= How to complete this task =
Output the records exactly. Include every line.
Information shown START
ML-r2SCAN with HSE06 band edges gives RhSb on β-Ga2O3(010) (remark: this method failed a lab check) an Ec − EF at the interface of 1.08 eV.
ML-r2SCAN with HSE06 band edges predicts that a CuAl₂ contact on Ge (110) (remark: this method failed a lab check) has an Ec − EF at the interface of 0.60 eV.
ML-r2SCAN with HSE06 band edges gives a PtZn contact on c-BN (001) (remark: this method failed a lab check) an Ec − EF at the interface of 3.39 eV.
ML-r2SCAN with HSE06 band edges predicts that a VFe contact on c-BN (001) (remark: this method failed a lab check) has an Ec − EF at the interface of 3.21 eV.
ML-r2SCAN with HSE06 band edges predicts that a ScGa₂ contact on InP (001) (remark: this method failed a lab check) has an Ec − EF at the interface of 0.19 eV.
ML-r2SCAN with HSE06 band edges predicts that ErSi on AlGaN2(000-1) (remark: this method failed a lab check; 4f levels left out) has an Ec − EF at the interface of 1.81 eV.
ML-r2SCAN with HSE06 band edges gives a Zr₃Ir contact on InP (110) (remark: this method failed a lab check) an Ec − EF at the interface of 0.29 eV.
ML-r2SCAN with HSE06 band edges predicts that a Ti₂Pd contact on Si (111), with segregated Se (remark: this method failed a lab check) has an Ec − EF at the interface of 0.33 eV.
ML-r2SCAN with HSE06 band edges predicts that HfGa3 on BeTe(001) (remark: this method failed a lab check) has an Ec − EF at the interface of 1.68 eV.
ML-r2SCAN with HSE06 band edges gives a CuS₂ contact on diamond (001) (remark: this method failed a lab check) an Ec − EF at the interface of 3.81 eV.
ML-r2SCAN with HSE06 band edges predicts that a Sc₅Si₃ contact on Si (111), with segregated Al (remark: this method failed a lab check) has an Ec − EF at the interface of 0.27 eV.
ML-r2SCAN with HSE06 band edges predicts that Sc2Sb on InGaP2(110) (remark: this method failed a lab check) has an Ec − EF at the interface of 0.67 eV.
ML-r2SCAN with HSE06 band edges gives a HfMo₂ contact on In₂AsP (001) (remark: this method failed a lab check) an Ec − EF at the interface of -0.06 eV.
ML-r2SCAN with HSE06 band edges gives Nb3Au2 on diamond(111) (remark: this method failed a lab check) an Ec − EF at the interface of 4.03 eV.
ML-r2SCAN with HSE06 band edges predicts that a Cu₂Sb contact on ZnO (0001) (remark: this method failed a lab check) has an Ec − EF at the interface of -0.26 eV.
ML-r2SCAN with HSE06 band edges gives ZrB2 on SiGe(110) (remark: this method failed a lab check) an Ec − EF at the interface of 0.61 eV.
ML-r2SCAN with HSE06 band edges gives a TiCu₂Al contact on Si (110), with segregated Te (remark: this method failed a lab check) an Ec − EF at the interface of 0.19 eV.
ML-r2SCAN with HSE06 band edges gives a LaPd₅ contact on ZnO (0001) (remark: this method failed a lab check) an Ec − EF at the interface of -0.60 eV.
ML-r2SCAN with HSE06 band edges predicts that a MoB contact on 6H-SiC (0001) (remark: this method failed a lab check) has an Ec − EF at the interface of 0.97 eV.
ML-r2SCAN with HSE06 band edges predicts that a BaGe contact on GaN (101̄0) (remark: this method failed a lab check) has an Ec − EF at the interface of 0.93 eV.
ML-r2SCAN with HSE06 band edges predicts that a LaC₂ contact on Ge (110) (remark: this method failed a lab check) has an Ec − EF at the interface of 0.52 eV.
ML-r2SCAN with HSE06 band edges predicts that a ZrVSi contact on ZnS (110) (remark: this method failed a lab check) has an Ec − EF at the interface of 1.12 eV.
ML-r2SCAN with HSE06 band edges gives a ZrGe contact on GaN (0001) (remark: this method failed a lab check) an Ec − EF at the interface of 0.92 eV.
ML-r2SCAN with HSE06 band edges predicts that a RhPb₂ contact on 4H-SiC (0001̄) (remark: this method failed a lab check) has an Ec − EF at the interface of 1.38 eV.
ML-r2SCAN with HSE06 band edges gives a VNi₂Ga contact on Ge (111) (remark: this method failed a lab check) an Ec − EF at the interface of 0.51 eV.
ML-r2SCAN with HSE06 band edges gives a VAu₂ contact on AlGaN₂ (0001) (remark: this method failed a lab check) an Ec − EF at the interface of 1.57 eV.
ML-r2SCAN with HSE06 band edges predicts that V on α-Ga2O3(11-20) (remark: this method failed a lab check) has an Ec − EF at the interface of 0.17 eV.
ML-r2SCAN with HSE06 band edges gives a Be contact on 3C-SiC (110) (remark: this method failed a lab check) an Ec − EF at the interface of 0.38 eV.
ML-r2SCAN with HSE06 band edges gives AuCu3 on Si(110) (remark: this method failed a lab check) an Ec − EF at the interface of 0.60 eV.
ML-r2SCAN with HSE06 band edges gives a Zr₂Ni contact on Ge (111) (remark: this method failed a lab check) an Ec − EF at the interface of 0.48 eV.
ML-r2SCAN with HSE06 band edges gives TiSe on Ge(001) (remark: this method failed a lab check) an Ec − EF at the interface of 0.67 eV.
ML-r2SCAN with HSE06 band edges predicts that a MnCoSi contact on AlN (101̄0) (remark: this method failed a lab check) has an Ec − EF at the interface of 2.71 eV.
Information shown END
= Output of the task =
ML-r2SCAN with HSE06 band edges gives RhSb on β-Ga2O3(010) (remark: this method failed a lab check) an Ec − EF at the interface of 1.08 eV.
ML-r2SCAN with HSE06 band edges predicts that a CuAl₂ contact on Ge (110) (remark: this method failed a lab check) has an Ec − EF at the interface of 0.60 eV.
ML-r2SCAN with HSE06 band edges gives a PtZn contact on c-BN (001) (remark: this method failed a lab check) an Ec − EF at the interface of 3.39 eV.
ML-r2SCAN with HSE06 band edges predicts that a VFe contact on c-BN (001) (remark: this method failed a lab check) has an Ec − EF at the interface of 3.21 eV.
ML-r2SCAN with HSE06 band edges predicts that a ScGa₂ contact on InP (001) (remark: this method failed a lab check) has an Ec − EF at the interface of 0.19 eV.
ML-r2SCAN with HSE06 band edges predicts that ErSi on AlGaN2(000-1) (remark: this method failed a lab check; 4f levels left out) has an Ec − EF at the interface of 1.81 eV.
ML-r2SCAN with HSE06 band edges gives a Zr₃Ir contact on InP (110) (remark: this method failed a lab check) an Ec − EF at the interface of 0.29 eV.
ML-r2SCAN with HSE06 band edges predicts that a Ti₂Pd contact on Si (111), with segregated Se (remark: this method failed a lab check) has an Ec − EF at the interface of 0.33 eV.
ML-r2SCAN with HSE06 band edges predicts that HfGa3 on BeTe(001) (remark: this method failed a lab check) has an Ec − EF at the interface of 1.68 eV.
ML-r2SCAN with HSE06 band edges gives a CuS₂ contact on diamond (001) (remark: this method failed a lab check) an Ec − EF at the interface of 3.81 eV.
ML-r2SCAN with HSE06 band edges predicts that a Sc₅Si₃ contact on Si (111), with segregated Al (remark: this method failed a lab check) has an Ec − EF at the interface of 0.27 eV.
ML-r2SCAN with HSE06 band edges predicts that Sc2Sb on InGaP2(110) (remark: this method failed a lab check) has an Ec − EF at the interface of 0.67 eV.
ML-r2SCAN with HSE06 band edges gives a HfMo₂ contact on In₂AsP (001) (remark: this method failed a lab check) an Ec − EF at the interface of -0.06 eV.
ML-r2SCAN with HSE06 band edges gives Nb3Au2 on diamond(111) (remark: this method failed a lab check) an Ec − EF at the interface of 4.03 eV.
ML-r2SCAN with HSE06 band edges predicts that a Cu₂Sb contact on ZnO (0001) (remark: this method failed a lab check) has an Ec − EF at the interface of -0.26 eV.
ML-r2SCAN with HSE06 band edges gives ZrB2 on SiGe(110) (remark: this method failed a lab check) an Ec − EF at the interface of 0.61 eV.
ML-r2SCAN with HSE06 band edges gives a TiCu₂Al contact on Si (110), with segregated Te (remark: this method failed a lab check) an Ec − EF at the interface of 0.19 eV.
ML-r2SCAN with HSE06 band edges gives a LaPd₅ contact on ZnO (0001) (remark: this method failed a lab check) an Ec − EF at the interface of -0.60 eV.
ML-r2SCAN with HSE06 band edges predicts that a MoB contact on 6H-SiC (0001) (remark: this method failed a lab check) has an Ec − EF at the interface of 0.97 eV.
ML-r2SCAN with HSE06 band edges predicts that a BaGe contact on GaN (101̄0) (remark: this method failed a lab check) has an Ec − EF at the interface of 0.93 eV.
ML-r2SCAN with HSE06 band edges predicts that a LaC₂ contact on Ge (110) (remark: this method failed a lab check) has an Ec − EF at the interface of 0.52 eV.
ML-r2SCAN with HSE06 band edges predicts that a ZrVSi contact on ZnS (110) (remark: this method failed a lab check) has an Ec − EF at the interface of 1.12 eV.
ML-r2SCAN with HSE06 band edges gives a ZrGe contact on GaN (0001) (remark: this method failed a lab check) an Ec − EF at the interface of 0.92 eV.
ML-r2SCAN with HSE06 band edges predicts that a RhPb₂ contact on 4H-SiC (0001̄) (remark: this method failed a lab check) has an Ec − EF at the interface of 1.38 eV.
ML-r2SCAN with HSE06 band edges gives a VNi₂Ga contact on Ge (111) (remark: this method failed a lab check) an Ec − EF at the interface of 0.51 eV.
ML-r2SCAN with HSE06 band edges gives a VAu₂ contact on AlGaN₂ (0001) (remark: this method failed a lab check) an Ec − EF at the interface of 1.57 eV.
ML-r2SCAN with HSE06 band edges predicts that V on α-Ga2O3(11-20) (remark: this method failed a lab check) has an Ec − EF at the interface of 0.17 eV.
ML-r2SCAN with HSE06 band edges gives a Be contact on 3C-SiC (110) (remark: this method failed a lab check) an Ec − EF at the interface of 0.38 eV.
ML-r2SCAN with HSE06 band edges gives AuCu3 on Si(110) (remark: this method failed a lab check) an Ec − EF at the interface of 0.60 eV.
ML-r2SCAN with HSE06 band edges gives a Zr₂Ni contact on Ge (111) (remark: this method failed a lab check) an Ec − EF at the interface of 0.48 eV.
ML-r2SCAN with HSE06 band edges gives TiSe on Ge(001) (remark: this method failed a lab check) an Ec − EF at the interface of 0.67 eV.
ML-r2SCAN with HSE06 band edges predicts that a MnCoSi contact on AlN (101̄0) (remark: this method failed a lab check) has an Ec − EF at the interface of 2.71 eV.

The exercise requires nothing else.